▶ **Problem statement**:
Beneath this line is the data. Output exactly the lines from the line with "Tc 0 0 12.636" to the line with "Mo 0 9.224 16.04", both ends included, and nothing more.

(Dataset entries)
Relaxed surfaces of MoTc (P-3m1)

Miller indices refer to the conventional cell with roughly a = 4.4 Å, c = 5.4 Å. A slab's termination, or an adsorbate's site, needn't be the most stable one. Unless it was free, the lattice is the bulk crystal's, which may come from another functional.

A (10-10) slab (12 Mo and 12 Tc atoms), relaxed in r2SCAN+rVV10 with the first 8 atoms held:
24
Lattice="4.3917 0 0 0 5.3459 0 0 0 28.5257" pbc="T T F"
Mo 2.196 0.922 12.361
Tc 2.196 3.58 12.361
Mo 0 0 13.629
Tc 0 2.673 13.629
Tc 2.196 1.766 14.897
Mo 2.196 4.424 14.897
Mo 0 0.922 16.165
Tc 0 3.58 16.165
Mo 2.196 4.498 7.397
Tc 2.196 1.799 7.548
Mo 0 0.913 8.461
Tc 0 3.691 8.461
Tc 2.196 2.648 9.85
Mo 2.196 5.283 9.794
Tc 0 1.726 10.978
Mo 0 4.397 11.078
Mo 2.196 0.018 17.411
Tc 2.196 2.8 17.705
Tc 0 1.754 18.591
Mo 0 4.494 18.758
Mo 2.196 1.022 20.002
Tc 2.196 3.749 20.18
Tc 0 2.722 20.92
Mo 0 0.094 21.111

A (10-10) slab (12 Mo and 12 Tc atoms), relaxed in r2SCAN+rVV10 with the first 8 atoms held:
24
Lattice="4.3917 0 0 0 5.3459 0 0 0 28.5257" pbc="T T F"
Mo 0 0 12.361
Tc 0 2.673 12.361
Tc 2.196 1.766 13.629
Mo 2.196 4.424 13.629
Mo 0 0.922 14.897
Tc 0 3.58 14.897
Mo 2.196 0 16.165
Tc 2.196 2.673 16.165
Mo 0 0.976 7.427
Tc 0 3.67 7.507
Tc 2.196 2.705 8.353
Mo 2.196 0.046 8.542
Tc 0 1.724 9.817
Mo 0 4.408 9.818
Tc 2.196 3.503 10.979
Mo 2.196 0.921 11.076
Mo 0 4.425 17.449
Tc 0 1.843 17.547
Mo 2.196 0.938 18.707
Tc 2.196 3.622 18.708
Mo 0 5.3 19.984
Tc 0 2.641 20.173
Tc 2.196 1.676 21.019
Mo 2.196 4.37 21.099

A (11-20) slab (15 Mo and 15 Tc atoms), relaxed in r2SCAN+rVV10 with the first 6 atoms held:
30
Lattice="5.3459 0 0 0 7.6067 0 0 0 23.3635" pbc="T T F"
Tc 1.766 1.268 11.682
Mo 4.424 1.268 11.682
Mo 0 3.803 11.682
Tc 2.673 3.803 11.682
Mo 0.922 6.339 11.682
Tc 3.58 6.339 11.682
Mo 4.461 1.268 7.307
Mo 0.885 6.338 7.307
Tc 1.722 1.23 7.413
Mo 0 3.803 7.358
Tc 2.673 3.803 7.398
Tc 3.624 6.377 7.413
Tc 2.673 0 9.439
Mo 0 0 9.483
Tc 3.635 2.502 9.464
Mo 0.949 2.56 9.474
Mo 4.397 5.046 9.474
Tc 1.711 5.105 9.464
Mo 0 0 13.881
Tc 2.673 0 13.925
Tc 3.635 2.502 13.899
Mo 0.949 2.56 13.89
Mo 4.397 5.046 13.89
Tc 1.711 5.105 13.899
Tc 1.722 1.23 15.95
Mo 0 3.803 16.005
Tc 2.673 3.803 15.966
Tc 3.624 6.377 15.95
Mo 4.461 1.268 16.056
Mo 0.885 6.338 16.056

A (0001) slab (9 Mo and 9 Tc atoms), relaxed in r2SCAN+rVV10 with the first 8 atoms held:
18
Lattice="4.3917 0 0 -2.1959 3.8034 0 0 0 29.7108" pbc="T T F"
Tc 0 2.536 11.729
Tc 0 0 12.636
Tc 2.196 1.268 13.543
Mo 0 2.536 14.387
Mo 0 0 15.309
Mo 2.196 1.268 16.231
Tc 0 2.536 17.075
Tc 0 0 17.982
Tc 0 0 7.578
Tc 2.196 1.268 8.219
Mo 0 2.536 8.93
Mo 0 0 9.988
Mo 2.196 1.268 10.837
Tc 2.196 1.268 18.949
Mo 0 2.536 19.752
Mo 0 0 20.711
Mo 2.196 1.268 21.554
Tc 0 2.536 22.19

A (10-11) slab (15 Mo and 15 Tc atoms), relaxed in r2SCAN+rVV10 with the first 12 atoms held:
30
Lattice="4.3917 0 0 2.1959 6.5608 0 0 0 29.5768" pbc="T T F"
Tc 4.392 6.534 11.939
Tc 2.196 5.06 12.446
Mo 4.392 3.637 12.99
Mo 2.196 2.151 13.488
Mo 4.392 0.665 13.987
Tc 4.392 5.803 14.53
Tc 2.196 4.329 15.038
Tc 4.392 2.855 15.545
Mo 2.196 1.432 16.089
Mo 2.196 6.507 16.587
Mo 4.392 5.021 17.086
Tc 2.196 3.598 17.629
Mo 2.196 6.554 7.512
Mo 4.392 5.08 7.953
Tc 2.196 3.512 8.466
Tc 4.392 2.218 8.695
Tc 2.196 0.722 9.347
Mo 2.196 5.869 9.831
Mo 4.392 4.377 10.39
Mo 2.196 2.899 10.885
Tc 4.392 1.498 11.377
Tc 4.392 2.036 18.368
Tc 2.196 0.671 18.566
Mo 2.196 5.85 19.191
Mo 4.392 4.303 19.71
Mo 2.196 2.786 20.309
Tc 2.196 0.119 21.032
Tc 4.392 1.455 21.021
Tc 2.196 5.057 21.553
Mo 4.392 3.76 22.098

A (10-12) slab (15 Mo and 15 Tc atoms), relaxed in r2SCAN+rVV10 with the first 6 atoms held:
30
Lattice="4.3917 0 0 0 9.2974 0 0 0 23.3782" pbc="T T F"
Tc 2.196 1.499 11.689
Tc 0 3.058 11.702
Mo 2.196 4.58 11.664
Mo 0 6.148 11.689
Mo 2.196 7.715 11.714
Tc 0 9.238 11.676
Mo 0 3.072 7.338
Mo 2.196 1.43 7.357
Mo 2.196 4.61 7.406
Tc 0 6.306 7.387
Tc 2.196 7.658 7.355
Tc 0 9.281 7.424
Tc 0 4.603 9.302
Mo 0 1.555 9.482
Tc 2.196 3.075 9.501
Mo 0 7.669 9.459
Mo 2.196 9.257 9.493
Tc 2.196 6.157 9.606
Tc 2.196 6.138 13.773
Mo 0 1.443 13.897
Mo 2.196 3.039 13.885
Mo 0 4.626 13.919
Tc 2.196 9.22 13.877
Tc 0 7.693 14.077
Mo 2.196 1.568 16.022
Tc 0 3.015 15.955
Tc 2.196 4.638 16.024
Tc 0 5.989 15.992
Mo 2.196 7.685 15.972
Mo 0 9.224 16.04

A (01-11) slab (15 Mo and 15 Tc atoms), relaxed in r2SCAN+rVV10 with the first 12 atoms held:
30
Lattice="4.3917 0 0 -2.1959 6.5608 0 0 0 28.553" pbc="T T F"
Tc 2.196 0.027 11.948
Mo 2.196 4.426 11.93
Mo 0 2.189 11.966
Tc 0 0.023 13.507
Tc 2.196 2.236 13.488
Mo 0 4.41 13.497
Mo 2.196 0.07 15.029
Tc 0 2.232 15.047
Mo 2.196 4.393 15.065
Mo 0 0.054 16.596
Tc 2.196 2.228 16.606
Tc 0 4.441 16.587
Mo 0 0.003 7.445
Tc 2.196 2.18 7.511
Tc 0 4.332 7.512
Tc 2.196 4.452 8.701
Mo 2.196 0.013 8.785
Mo 0 2.211 8.802
Tc 0 0.017 10.435
Mo 2.196 2.208 10.454
Tc 0 4.381 10.461
Mo 2.196 0.033 18.111
Mo 0 2.285 18.1
Tc 2.196 4.453 18.103
Mo 2.196 2.272 19.723
Tc 0 0.007 19.771
Tc 0 4.37 19.877
Tc 2.196 0.154 21.036
Mo 0 2.153 21.102
Mo 2.196 4.53 21.117

A (01-14) slab (27 Mo and 27 Tc atoms), relaxed in r2SCAN+rVV10 with the first 18 atoms held:
54
Lattice="4.3917 0 0 0 16.1254 0 0 0 24.7255" pbc="T T F"
Tc 2.196 0.009 11.117
Tc 2.196 2.702 11.102
Tc 2.196 5.395 11.087
Mo 2.196 8.067 11.131
Mo 2.196 10.765 11.102
Mo 2.196 13.463 11.073
Mo 0 0.926 12.334
Tc 0 8.983 12.348
Tc 0 3.598 12.378
Tc 0 6.29 12.363
Mo 0 11.655 12.392
Mo 0 14.353 12.363
Mo 2.196 1.816 13.624
Mo 2.196 4.514 13.594
Tc 2.196 7.186 13.639
Tc 2.196 9.879 13.624
Tc 2.196 12.572 13.609
Mo 2.196 15.244 13.653
Mo 0 2.539 7.496
Tc 0 10.814 7.548
Mo 0 13.401 7.451
Mo 0 15.974 7.465
Tc 0 5.279 7.561
Tc 0 8.08 7.564
Mo 2.196 6.267 8.497
Tc 2.196 8.867 8.505
Tc 2.196 11.486 8.463
Mo 2.196 0.814 8.595
Mo 2.196 3.547 8.575
Tc 2.196 14.13 8.551
Tc 0 1.87 9.838
Tc 0 12.556 9.841
Tc 0 15.301 9.783
Mo 0 4.51 9.861
Mo 0 7.163 9.871
Mo 0 9.849 9.858
Tc 0 0.025 14.885
Mo 0 2.731 14.867
Mo 0 5.418 14.855
Mo 0 8.071 14.864
Tc 0 10.711 14.888
Tc 0 13.405 14.942
Mo 2.196 11.767 16.13
Tc 2.196 3.714 16.22
Mo 2.196 6.314 16.229
Mo 2.196 9.034 16.15
Tc 2.196 14.576 16.175
Tc 2.196 1.095 16.263
Tc 0 1.767 17.177
Tc 0 4.501 17.161
Tc 0 7.302 17.164
Mo 0 10.042 17.229
Mo 0 12.732 17.261
Mo 0 15.305 17.274

A (21-32) slab (27 Mo and 27 Tc atoms), relaxed in r2SCAN+rVV10 with the first 18 atoms held:
54
Lattice="6.9185 0 0 -1.343 10.1944 0 0 0 24.7377" pbc="T T F"
Mo 4.182 0.551 11.103
Mo 6.288 2.237 11.088
Tc 1.416 3.956 11.11
Tc 3.51 5.648 11.103
Tc 5.605 7.34 11.095
Mo 0.732 9.059 11.117
Tc 2.116 1.68 12.369
Tc 4.211 3.373 12.361
Mo -0.661 5.092 12.383
Mo 1.445 6.778 12.369
Mo 3.551 8.464 12.354
Tc -1.321 10.183 12.376
Mo 4.863 1.124 13.65
Mo 0.051 2.81 13.635
Mo 2.157 4.496 13.62
Tc 4.203 6.215 13.642
Tc -0.621 7.907 13.635
Tc 1.474 9.6 13.627
Tc 4.448 9.335 7.345
Mo 0.888 0.64 7.453
Mo 2.835 2.29 7.481
Mo 4.895 4.046 7.5
Tc 0.177 5.659 7.583
Tc 2.429 7.519 7.568
Tc 0.796 3.418 8.457
Tc 2.893 5.107 8.524
Mo 4.838 6.953 8.462
Mo 2.27 10.111 8.525
Tc 5.683 1.798 8.603
Mo 0.137 8.493 8.557
Tc 4.785 9.511 9.726
Tc 1.409 1.08 9.829
Mo 3.444 2.791 9.844
Mo 0.734 6.193 9.845
Mo 5.566 4.548 9.855
Tc 2.789 7.857 9.955
Tc 0.1 5.699 14.783
Mo 0.789 0.57 14.894
Tc 2.823 2.281 14.909
Mo 2.156 7.362 14.892
Mo 4.242 9.007 14.883
Tc 5.023 4.044 15.012
Tc 5.468 1.563 16.135
Mo 0.62 3.445 16.213
Mo 2.753 5.062 16.18
Tc -0.003 8.449 16.214
Mo 4.971 6.602 16.276
Tc 2.094 10.137 16.28
Tc 0.46 6.037 17.169
Tc 2.712 7.896 17.155
Mo 4.913 9.51 17.238
Mo 1.398 1.071 17.257
Mo 3.344 2.721 17.284
Tc 5.361 4.221 17.393

A (10-13) slab (21 Mo and 21 Tc atoms), relaxed in r2SCAN+rVV10 with the first 16 atoms held:
42
Lattice="4.3917 0 0 2.1959 12.6004 0 0 0 25.5921" pbc="T T F"
Tc 4.392 8.379 10.801
Mo 2.196 9.885 11.027
Mo 4.392 11.424 11.324
Mo 4.392 0.363 11.621
Tc 2.196 1.869 11.848
Tc 4.392 3.402 12.131
Tc 2.196 4.935 12.414
Mo 4.392 6.441 12.641
Mo 2.196 7.98 12.938
Mo 4.392 9.519 13.235
Tc 2.196 11.026 13.461
Tc 4.392 12.558 13.745
Tc 4.392 1.491 14.028
Mo 2.196 2.997 14.254
Mo 4.392 4.536 14.551
Mo 2.196 6.075 14.848
Tc 4.393 1.287 7.519
Tc 2.196 2.633 7.778
Mo 4.391 4.295 7.894
Mo 2.197 5.696 8.132
Mo 4.392 7.365 8.431
Tc 2.195 8.821 8.718
Tc 4.393 10.382 8.984
Tc 2.195 11.824 9.127
Mo 2.197 0.702 9.388
Mo 4.393 2.281 9.73
Mo 2.197 3.898 9.993
Tc 4.393 5.351 10.214
Tc 2.196 6.954 10.392
Tc 4.392 7.546 15.012
Tc 2.196 9.13 15.527
Tc 4.391 10.561 15.609
Mo 2.195 12.166 15.891
Mo 2.195 1.1 16.153
Mo 4.391 2.685 16.507
Tc 2.195 4.109 16.548
Tc 4.391 5.716 16.948
Tc 2.195 7.025 17.129
Mo 4.392 8.721 17.442
Mo 2.196 10.111 17.761
Mo 4.392 11.779 17.867
Tc 4.392 0.57 18.093

A (01-12) slab (15 Mo and 15 Tc atoms), relaxed in r2SCAN+rVV10 with the first 10 atoms held:
30
Lattice="4.3917 0 0 0 9.2974 0 0 0 24.8108" pbc="T T F"
Tc 0 5.164 10.948
Mo 2.196 0.507 10.96
Mo 2.196 3.112 11.664
Tc 0 7.76 11.664
Tc 0 1.059 12.38
Mo 2.196 5.716 12.367
Mo 0 3.619 13.147
Tc 2.196 8.276 13.135
Tc 2.196 1.575 13.851
Mo 0 6.224 13.851
Mo 2.196 6.262 7.459
Tc 0 1.442 7.579
Mo 2.196 8.801 8.117
Tc 0 4.028 8.243
Mo 0 6.726 8.644
Tc 2.196 2.119 8.676
Tc 2.196 4.701 9.303
Mo 0 9.25 9.496
Tc 2.196 7.192 10.222
Mo 0 2.562 10.257
Tc 2.196 4.2 14.518
Mo 0 8.836 14.545
Tc 0 2.159 15.359
Mo 2.196 6.755 15.403
Mo 2.196 0.076 16.061
Tc 0 4.671 16.165
Tc 0 7.401 16.58
Mo 2.196 2.581 16.683
Tc 2.196 5.075 17.19
Mo 0 0.751 17.309

A (02-21) slab (36 Mo and 36 Tc atoms), relaxed in r2SCAN+rVV10 with the first 26 atoms held:
72
Lattice="4.3917 0 0 0 22.6964 0 0 0 25.3302" pbc="T T F"
Mo 2.196 1.275 10.873
Mo 0 12.623 10.873
Mo 2.196 8.03 11.162
Mo 0 19.378 11.162
Tc 0 3.363 11.476
Tc 2.196 14.712 11.476
Tc 0 10.105 11.769
Tc 2.196 21.453 11.769
Tc 2.196 5.497 12.063
Tc 0 16.846 12.063
Mo 0 0.831 12.377
Mo 2.196 12.179 12.377
Mo 0 7.586 12.665
Mo 2.196 18.934 12.665
Mo 2.196 2.993 12.953
Mo 0 14.341 12.953
Tc 2.196 9.675 13.268
Tc 0 21.023 13.268
Tc 0 5.068 13.561
Tc 2.196 16.416 13.561
Tc 2.196 0.461 13.854
Tc 0 11.809 13.854
Mo 2.196 7.142 14.169
Mo 0 18.491 14.169
Mo 0 2.549 14.457
Mo 2.196 13.898 14.457
Mo 0 22.535 7.476
Mo 2.196 18.475 7.732
Mo 0 6.686 7.796
Tc 2.196 2.111 8.082
Tc 0 13.413 8.145
Tc 0 20.181 8.227
Tc 2.196 8.697 8.381
Tc 0 4.277 8.629
Tc 2.196 15.73 8.693
Mo 2.196 22.244 8.699
Mo 0 10.902 8.822
Mo 2.196 6.279 9.064
Mo 0 17.701 9.061
Mo 0 1.662 9.258
Mo 2.196 13.01 9.265
Tc 0 8.484 9.576
Tc 2.196 19.758 9.706
Tc 0 15.168 9.8
Tc 2.196 3.801 9.886
Tc 2.196 10.643 10.168
Tc 0 21.862 10.32
Mo 0 5.906 10.632
Mo 2.196 17.236 10.601
Mo 0 9.285 14.729
Mo 2.196 20.615 14.698
Tc 2.196 4.659 15.01
Tc 0 15.878 15.162
Tc 0 0.024 15.444
Tc 2.196 11.353 15.53
Tc 0 6.762 15.625
Tc 2.196 18.037 15.754
Mo 2.196 2.162 16.072
Mo 0 13.511 16.065
Mo 2.196 8.819 16.27
Mo 0 20.241 16.266
Mo 2.196 15.619 16.508
Mo 0 4.276 16.631
Tc 0 10.79 16.637
Tc 2.196 22.244 16.702
Tc 0 17.823 16.949
Tc 2.196 6.339 17.103
Tc 0 1.714 17.249
Tc 2.196 13.108 17.186
Mo 2.196 19.834 17.534
Mo 0 8.045 17.598
Mo 2.196 3.985 17.854

A (11-21) slab (36 Mo and 36 Tc atoms), relaxed in r2SCAN+rVV10 with the first 26 atoms held:
72
Lattice="6.9185 0 0 1.4448 12.7084 0 0 0 26.7672" pbc="T T F"
Tc 4.853 5.912 11.352
Tc 2.116 12.266 11.352
Tc 2.766 1.215 11.697
Tc 6.948 7.569 11.697
Mo 4.812 2.904 12.018
Mo 2.075 9.258 12.018
Mo 6.919 4.553 12.368
Mo 4.182 10.907 12.368
Mo 2.106 6.202 12.718
Mo 6.288 12.557 12.718
Tc 6.889 1.537 13.039
Tc 4.152 7.891 13.039
Tc 2.065 3.194 13.384
Tc 6.247 9.548 13.384
Tc 4.16 4.851 13.728
Tc 1.423 11.205 13.728
Mo 2.025 0.185 14.049
Mo 6.206 6.54 14.049
Mo 4.131 1.835 14.399
Mo 1.394 8.189 14.399
Mo 6.237 3.484 14.749
Mo 3.5 9.838 14.749
Tc 1.365 5.173 15.07
Tc 5.546 11.527 15.07
Tc 6.196 0.475 15.415
Tc 3.459 6.83 15.415
Tc 3.233 11.339 7.672
Tc 4.055 0.28 7.93
Tc 1.426 6.718 7.91
Mo 6.182 1.921 8.122
Mo 3.436 8.277 8.054
Mo 1.378 3.617 8.439
Mo 5.573 9.957 8.418
Mo 3.465 5.262 8.665
Mo 7.672 11.644 8.675
Tc 1.308 0.71 8.881
Tc 5.385 6.952 9.035
Tc 3.404 2.322 9.203
Tc 7.569 8.66 9.187
Tc 5.483 3.901 9.639
Tc 2.731 10.124 9.695
Mo 7.549 5.595 9.955
Mo 4.762 11.947 10.012
Mo 5.525 0.909 10.343
Mo 2.758 7.235 10.362
Mo 0.719 2.571 10.68
Mo 4.898 8.925 10.67
Tc 2.738 4.281 10.997
Tc 6.937 10.616 11.009
Tc 1.375 2.126 15.758
Tc 5.574 8.461 15.77
Mo 3.415 3.817 16.097
Mo 7.593 10.171 16.087
Mo 5.555 5.507 16.405
Mo 2.788 11.833 16.425
Mo 3.55 0.795 16.756
Mo 7.682 7.147 16.812
Tc 5.581 2.618 17.072
Tc 2.829 8.841 17.128
Tc 0.743 4.082 17.581
Tc 4.908 10.42 17.564
Tc 2.928 5.79 17.732
Tc 7.005 12.032 17.887
Mo 0.64 1.098 18.092
Mo 4.847 7.48 18.102
Mo 2.739 2.785 18.35
Mo 6.934 9.125 18.328
Mo 2.13 10.821 18.645
Mo 4.877 4.465 18.713
Tc 4.257 12.462 18.837
Tc 6.886 6.024 18.857
Tc 5.08 1.403 19.095

A (20-21) slab (36 Mo and 36 Tc atoms), relaxed in r2SCAN+rVV10 with the first 30 atoms held:
72
Lattice="4.3917 0 0 0 22.6964 0 0 0 25.3302" pbc="T T F"
Tc 0 2.523 10.879
Tc 2.196 6.276 10.868
Mo 0 10.073 10.873
Tc 2.196 13.871 10.879
Tc 0 17.624 10.868
Mo 2.196 21.422 10.873
Tc 2.196 1.244 11.769
Mo 0 5.056 11.78
Mo 2.196 8.78 11.759
Tc 0 12.592 11.769
Mo 2.196 16.404 11.78
Mo 0 20.128 11.759
Mo 2.196 3.762 12.665
Tc 0 7.56 12.67
Tc 2.196 11.312 12.66
Mo 0 15.11 12.665
Tc 2.196 18.908 12.67
Tc 0 22.661 12.66
Mo 0 2.469 13.551
Tc 2.196 6.28 13.561
Mo 0 10.092 13.571
Mo 2.196 13.817 13.551
Tc 0 17.629 13.561
Mo 2.196 21.44 13.571
Tc 2.196 1.248 14.462
Tc 0 5.001 14.451
Mo 2.196 8.799 14.457
Tc 0 12.597 14.462
Tc 2.196 16.349 14.451
Mo 0 20.147 14.457
Mo 0 0.046 7.551
Tc 2.196 3.622 7.593
Tc 0 14.843 7.603
Tc 0 2.509 8.206
Tc 2.196 13.907 8.326
Mo 2.196 21.397 8.323
Mo 2.196 6.352 8.417
Mo 0 9.989 8.394
Mo 0 17.641 8.417
Tc 2.196 1.165 8.962
Mo 0 4.986 9.077
Tc 0 12.47 9.122
Mo 2.196 16.366 9.058
Tc 0 20.19 9.185
Tc 2.196 8.926 9.28
Tc 0 7.46 9.555
Tc 2.196 18.911 9.676
Mo 2.196 11.412 9.853
Mo 0 0.063 10
Mo 2.196 3.717 10.003
Mo 0 15.094 9.99
Mo 2.196 3.778 15.34
Mo 0 15.156 15.327
Mo 2.196 18.809 15.33
Mo 0 7.46 15.477
Tc 0 22.658 15.654
Tc 2.196 11.412 15.775
Tc 0 9.946 16.05
Tc 2.196 21.379 16.145
Tc 2.196 6.403 16.209
Mo 0 2.506 16.272
Mo 2.196 13.886 16.254
Tc 0 17.707 16.368
Mo 2.196 1.231 16.914
Mo 2.196 8.883 16.936
Mo 0 12.52 16.914
Tc 0 4.965 17.004
Mo 0 20.172 17.007
Tc 2.196 16.363 17.124
Tc 2.196 4.029 17.727
Tc 0 15.25 17.737
Mo 2.196 18.826 17.78

A (11-22) slab (21 Mo and 21 Tc atoms), relaxed in r2SCAN+rVV10 with the first 14 atoms held:
42
Lattice="6.9185 0 0 0 7.6067 0 0 0 25.8815" pbc="T T F"
Mo 4.843 2.536 11.269
Tc 1.372 6.339 11.259
Mo 2.025 1.268 11.795
Tc 5.495 5.071 11.805
Tc 6.196 0 12.38
Mo 2.737 3.803 12.38
Tc 6.897 2.536 12.956
Mo 3.449 6.339 12.965
Tc 4.101 1.268 13.501
Mo 0.631 5.071 13.492
Mo 1.343 0 14.077
Tc 4.802 3.803 14.077
Mo 2.055 2.536 14.662
Tc 5.503 6.339 14.653
Mo 0.044 0.022 7.563
Tc 3.295 3.982 7.67
Mo 0.778 2.659 7.989
Tc 4.157 6.4 7.992
Tc 1.164 5.047 8.182
Mo 4.804 1.239 8.379
Tc 2.069 7.478 8.894
Mo 5.503 3.665 8.99
Mo 6.209 6.276 9.514
Tc 2.763 2.296 9.577
Mo 3.294 4.995 10.025
Tc 6.862 1.219 10.153
Tc 0.794 3.868 10.528
Mo 4.159 7.548 10.69
Mo 6.145 1.281 15.168
Tc 2.782 5.083 15.235
Mo 6.916 3.805 15.744
Tc 3.4 0.145 15.759
Mo 0.626 6.379 16.345
Tc 4.217 2.631 16.394
Tc 1.24 1.182 16.971
Mo 4.792 5.11 17.013
Mo 5.443 0.009 17.434
Tc 2.051 3.674 17.437
Tc 2.748 6.262 17.774
Mo 6.237 2.57 17.91
Mo 3.307 1.387 18.296
Tc 0.08 5.018 18.328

▶ **Task result**:
Tc 0 0 12.636
Tc 2.196 1.268 13.543
Mo 0 2.536 14.387
Mo 0 0 15.309
Mo 2.196 1.268 16.231
Tc 0 2.536 17.075
Tc 0 0 17.982
Tc 0 0 7.578
Tc 2.196 1.268 8.219
Mo 0 2.536 8.93
Mo 0 0 9.988
Mo 2.196 1.268 10.837
Tc 2.196 1.268 18.949
Mo 0 2.536 19.752
Mo 0 0 20.711
Mo 2.196 1.268 21.554
Tc 0 2.536 22.19

A (10-11) slab (15 Mo and 15 Tc atoms), relaxed in r2SCAN+rVV10 with the first 12 atoms held:
30
Lattice="4.3917 0 0 2.1959 6.5608 0 0 0 29.5768" pbc="T T F"
Tc 4.392 6.534 11.939
Tc 2.196 5.06 12.446
Mo 4.392 3.637 12.99
Mo 2.196 2.151 13.488
Mo 4.392 0.665 13.987
Tc 4.392 5.803 14.53
Tc 2.196 4.329 15.038
Tc 4.392 2.855 15.545
Mo 2.196 1.432 16.089
Mo 2.196 6.507 16.587
Mo 4.392 5.021 17.086
Tc 2.196 3.598 17.629
Mo 2.196 6.554 7.512
Mo 4.392 5.08 7.953
Tc 2.196 3.512 8.466
Tc 4.392 2.218 8.695
Tc 2.196 0.722 9.347
Mo 2.196 5.869 9.831
Mo 4.392 4.377 10.39
Mo 2.196 2.899 10.885
Tc 4.392 1.498 11.377
Tc 4.392 2.036 18.368
Tc 2.196 0.671 18.566
Mo 2.196 5.85 19.191
Mo 4.392 4.303 19.71
Mo 2.196 2.786 20.309
Tc 2.196 0.119 21.032
Tc 4.392 1.455 21.021
Tc 2.196 5.057 21.553
Mo 4.392 3.76 22.098

A (10-12) slab (15 Mo and 15 Tc atoms), relaxed in r2SCAN+rVV10 with the first 6 atoms held:
30
Lattice="4.3917 0 0 0 9.2974 0 0 0 23.3782" pbc="T T F"
Tc 2.196 1.499 11.689
Tc 0 3.058 11.702
Mo 2.196 4.58 11.664
Mo 0 6.148 11.689
Mo 2.196 7.715 11.714
Tc 0 9.238 11.676
Mo 0 3.072 7.338
Mo 2.196 1.43 7.357
Mo 2.196 4.61 7.406
Tc 0 6.306 7.387
Tc 2.196 7.658 7.355
Tc 0 9.281 7.424
Tc 0 4.603 9.302
Mo 0 1.555 9.482
Tc 2.196 3.075 9.501
Mo 0 7.669 9.459
Mo 2.196 9.257 9.493
Tc 2.196 6.157 9.606
Tc 2.196 6.138 13.773
Mo 0 1.443 13.897
Mo 2.196 3.039 13.885
Mo 0 4.626 13.919
Tc 2.196 9.22 13.877
Tc 0 7.693 14.077
Mo 2.196 1.568 16.022
Tc 0 3.015 15.955
Tc 2.196 4.638 16.024
Tc 0 5.989 15.992
Mo 2.196 7.685 15.972
Mo 0 9.224 16.04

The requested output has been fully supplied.